## TO DO
Whenever the word "Pnma" appears in a line of the listing, copy that line.

+++ RECORDS FOR THE EXERCISE

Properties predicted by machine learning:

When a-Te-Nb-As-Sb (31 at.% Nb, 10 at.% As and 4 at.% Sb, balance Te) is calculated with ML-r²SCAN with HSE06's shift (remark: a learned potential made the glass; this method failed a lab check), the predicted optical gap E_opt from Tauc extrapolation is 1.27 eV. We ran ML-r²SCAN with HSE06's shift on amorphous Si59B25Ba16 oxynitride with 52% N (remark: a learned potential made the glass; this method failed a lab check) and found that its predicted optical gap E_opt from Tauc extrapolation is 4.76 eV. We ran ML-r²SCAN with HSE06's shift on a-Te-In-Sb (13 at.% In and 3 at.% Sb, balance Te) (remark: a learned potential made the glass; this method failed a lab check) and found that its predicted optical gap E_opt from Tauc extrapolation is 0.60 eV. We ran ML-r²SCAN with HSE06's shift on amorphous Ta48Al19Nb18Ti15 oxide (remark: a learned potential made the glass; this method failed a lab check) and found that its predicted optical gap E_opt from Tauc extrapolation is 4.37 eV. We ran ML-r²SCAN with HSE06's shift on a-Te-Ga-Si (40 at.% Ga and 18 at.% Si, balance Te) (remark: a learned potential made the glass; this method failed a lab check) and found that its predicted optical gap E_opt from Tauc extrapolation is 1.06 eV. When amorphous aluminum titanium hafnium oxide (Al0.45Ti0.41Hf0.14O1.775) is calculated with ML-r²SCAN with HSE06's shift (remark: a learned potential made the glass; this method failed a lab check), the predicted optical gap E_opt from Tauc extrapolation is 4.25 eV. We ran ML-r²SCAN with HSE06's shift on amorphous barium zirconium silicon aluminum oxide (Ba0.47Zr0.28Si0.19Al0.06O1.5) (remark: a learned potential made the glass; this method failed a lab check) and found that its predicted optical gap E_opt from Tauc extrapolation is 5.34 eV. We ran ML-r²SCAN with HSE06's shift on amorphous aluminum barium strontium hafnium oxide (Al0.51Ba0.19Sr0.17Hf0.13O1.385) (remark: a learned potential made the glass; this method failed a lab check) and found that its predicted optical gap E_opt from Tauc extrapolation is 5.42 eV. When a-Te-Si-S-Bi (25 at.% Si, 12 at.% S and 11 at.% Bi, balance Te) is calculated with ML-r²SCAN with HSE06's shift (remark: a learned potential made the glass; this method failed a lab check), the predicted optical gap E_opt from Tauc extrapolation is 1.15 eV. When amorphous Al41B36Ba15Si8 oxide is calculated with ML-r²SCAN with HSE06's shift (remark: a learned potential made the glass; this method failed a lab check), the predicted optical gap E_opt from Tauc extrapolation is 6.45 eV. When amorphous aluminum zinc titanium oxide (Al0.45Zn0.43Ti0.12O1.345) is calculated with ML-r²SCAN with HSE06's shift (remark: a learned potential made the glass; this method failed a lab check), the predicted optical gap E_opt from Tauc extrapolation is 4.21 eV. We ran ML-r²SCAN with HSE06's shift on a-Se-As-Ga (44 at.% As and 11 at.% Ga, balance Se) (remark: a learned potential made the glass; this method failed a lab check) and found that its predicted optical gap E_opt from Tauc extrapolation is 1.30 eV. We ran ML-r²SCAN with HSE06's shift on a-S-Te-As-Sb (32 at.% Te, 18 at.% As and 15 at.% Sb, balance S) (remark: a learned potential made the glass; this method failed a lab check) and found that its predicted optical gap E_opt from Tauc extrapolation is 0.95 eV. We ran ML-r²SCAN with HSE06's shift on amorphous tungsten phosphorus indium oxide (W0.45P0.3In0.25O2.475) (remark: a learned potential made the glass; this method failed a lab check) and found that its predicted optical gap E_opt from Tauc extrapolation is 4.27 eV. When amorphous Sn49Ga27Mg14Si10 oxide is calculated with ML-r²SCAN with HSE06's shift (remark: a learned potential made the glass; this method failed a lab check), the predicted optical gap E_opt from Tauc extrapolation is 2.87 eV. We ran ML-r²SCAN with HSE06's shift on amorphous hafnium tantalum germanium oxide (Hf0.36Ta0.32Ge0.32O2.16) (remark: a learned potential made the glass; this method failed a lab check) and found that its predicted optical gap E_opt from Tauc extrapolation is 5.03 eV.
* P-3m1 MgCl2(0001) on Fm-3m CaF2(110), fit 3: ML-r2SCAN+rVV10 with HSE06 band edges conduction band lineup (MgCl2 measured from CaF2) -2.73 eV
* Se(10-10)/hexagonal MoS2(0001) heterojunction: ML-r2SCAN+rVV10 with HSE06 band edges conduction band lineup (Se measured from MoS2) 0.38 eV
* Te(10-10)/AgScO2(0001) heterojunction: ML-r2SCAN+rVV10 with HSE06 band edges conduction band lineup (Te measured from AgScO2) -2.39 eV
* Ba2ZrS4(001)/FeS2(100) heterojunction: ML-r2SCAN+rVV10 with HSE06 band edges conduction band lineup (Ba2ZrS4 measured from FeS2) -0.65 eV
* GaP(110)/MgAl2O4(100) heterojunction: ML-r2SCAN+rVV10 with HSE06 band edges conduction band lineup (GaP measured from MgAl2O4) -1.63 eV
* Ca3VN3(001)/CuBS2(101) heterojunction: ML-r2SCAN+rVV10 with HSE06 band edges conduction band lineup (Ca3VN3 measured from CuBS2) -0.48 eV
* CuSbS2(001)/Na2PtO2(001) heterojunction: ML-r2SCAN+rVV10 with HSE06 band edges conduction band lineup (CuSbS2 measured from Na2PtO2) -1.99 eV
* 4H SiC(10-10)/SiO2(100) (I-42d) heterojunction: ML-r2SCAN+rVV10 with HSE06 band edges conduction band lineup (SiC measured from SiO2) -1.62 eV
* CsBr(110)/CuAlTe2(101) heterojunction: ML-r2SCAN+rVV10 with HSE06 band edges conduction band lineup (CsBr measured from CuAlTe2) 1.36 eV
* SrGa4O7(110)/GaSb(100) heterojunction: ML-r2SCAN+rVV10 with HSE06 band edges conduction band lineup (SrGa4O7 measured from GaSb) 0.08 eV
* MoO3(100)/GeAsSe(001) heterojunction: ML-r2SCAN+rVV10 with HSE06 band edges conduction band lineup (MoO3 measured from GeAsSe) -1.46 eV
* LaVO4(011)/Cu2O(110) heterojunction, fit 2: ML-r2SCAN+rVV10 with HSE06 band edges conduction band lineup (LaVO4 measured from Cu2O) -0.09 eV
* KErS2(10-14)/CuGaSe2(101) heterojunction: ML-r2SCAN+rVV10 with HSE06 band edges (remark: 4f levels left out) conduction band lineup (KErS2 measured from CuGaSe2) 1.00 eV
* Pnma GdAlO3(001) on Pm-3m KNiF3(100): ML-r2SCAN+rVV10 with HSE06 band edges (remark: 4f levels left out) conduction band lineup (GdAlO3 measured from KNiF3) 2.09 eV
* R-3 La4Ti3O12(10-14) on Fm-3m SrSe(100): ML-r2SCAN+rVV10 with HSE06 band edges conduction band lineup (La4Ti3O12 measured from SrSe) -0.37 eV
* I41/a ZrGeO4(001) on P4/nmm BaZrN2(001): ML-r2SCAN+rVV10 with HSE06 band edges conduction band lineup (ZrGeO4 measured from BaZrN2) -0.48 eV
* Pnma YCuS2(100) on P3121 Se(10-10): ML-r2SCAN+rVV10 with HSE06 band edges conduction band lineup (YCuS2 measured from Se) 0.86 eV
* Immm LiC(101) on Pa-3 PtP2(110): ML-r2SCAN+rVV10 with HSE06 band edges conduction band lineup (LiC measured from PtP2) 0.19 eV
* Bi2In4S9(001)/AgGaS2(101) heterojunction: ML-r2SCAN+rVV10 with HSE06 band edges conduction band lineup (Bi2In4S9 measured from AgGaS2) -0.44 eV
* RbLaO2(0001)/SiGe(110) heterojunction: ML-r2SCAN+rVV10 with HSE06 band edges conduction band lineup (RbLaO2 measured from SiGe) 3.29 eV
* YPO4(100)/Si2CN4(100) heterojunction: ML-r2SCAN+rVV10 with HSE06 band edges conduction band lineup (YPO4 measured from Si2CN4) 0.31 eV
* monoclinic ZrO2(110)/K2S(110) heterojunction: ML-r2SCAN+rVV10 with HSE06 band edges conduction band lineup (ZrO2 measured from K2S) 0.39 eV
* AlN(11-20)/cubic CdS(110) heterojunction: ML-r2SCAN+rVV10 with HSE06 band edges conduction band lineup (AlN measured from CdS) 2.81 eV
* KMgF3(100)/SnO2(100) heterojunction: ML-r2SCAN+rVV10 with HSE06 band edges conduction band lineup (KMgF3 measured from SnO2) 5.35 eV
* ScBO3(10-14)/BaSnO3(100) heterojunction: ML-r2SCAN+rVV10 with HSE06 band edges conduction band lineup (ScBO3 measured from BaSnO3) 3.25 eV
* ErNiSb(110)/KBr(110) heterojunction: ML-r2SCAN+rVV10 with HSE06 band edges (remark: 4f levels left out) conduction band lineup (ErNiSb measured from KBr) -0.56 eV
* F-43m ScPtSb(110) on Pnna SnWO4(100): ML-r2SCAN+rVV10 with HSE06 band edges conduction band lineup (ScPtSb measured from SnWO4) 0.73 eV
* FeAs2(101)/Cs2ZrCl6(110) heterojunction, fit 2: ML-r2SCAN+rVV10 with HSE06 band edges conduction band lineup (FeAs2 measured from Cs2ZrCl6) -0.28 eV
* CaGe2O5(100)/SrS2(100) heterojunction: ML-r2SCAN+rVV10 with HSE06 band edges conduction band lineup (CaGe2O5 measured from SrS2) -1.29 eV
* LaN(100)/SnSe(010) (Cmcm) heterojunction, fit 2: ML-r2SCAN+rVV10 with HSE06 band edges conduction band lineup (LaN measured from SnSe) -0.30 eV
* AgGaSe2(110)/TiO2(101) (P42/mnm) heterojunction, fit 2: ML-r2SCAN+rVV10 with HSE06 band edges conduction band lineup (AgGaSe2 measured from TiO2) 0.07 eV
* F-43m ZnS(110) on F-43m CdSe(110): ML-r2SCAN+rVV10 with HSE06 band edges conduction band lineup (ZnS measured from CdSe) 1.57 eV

++++++

## ANSWER BOX
* Pnma GdAlO3(001) on Pm-3m KNiF3(100): ML-r2SCAN+rVV10 with HSE06 band edges (remark: 4f levels left out) conduction band lineup (GdAlO3 measured from KNiF3) 2.09 eV
* Pnma YCuS2(100) on P3121 Se(10-10): ML-r2SCAN+rVV10 with HSE06 band edges conduction band lineup (YCuS2 measured from Se) 0.86 eV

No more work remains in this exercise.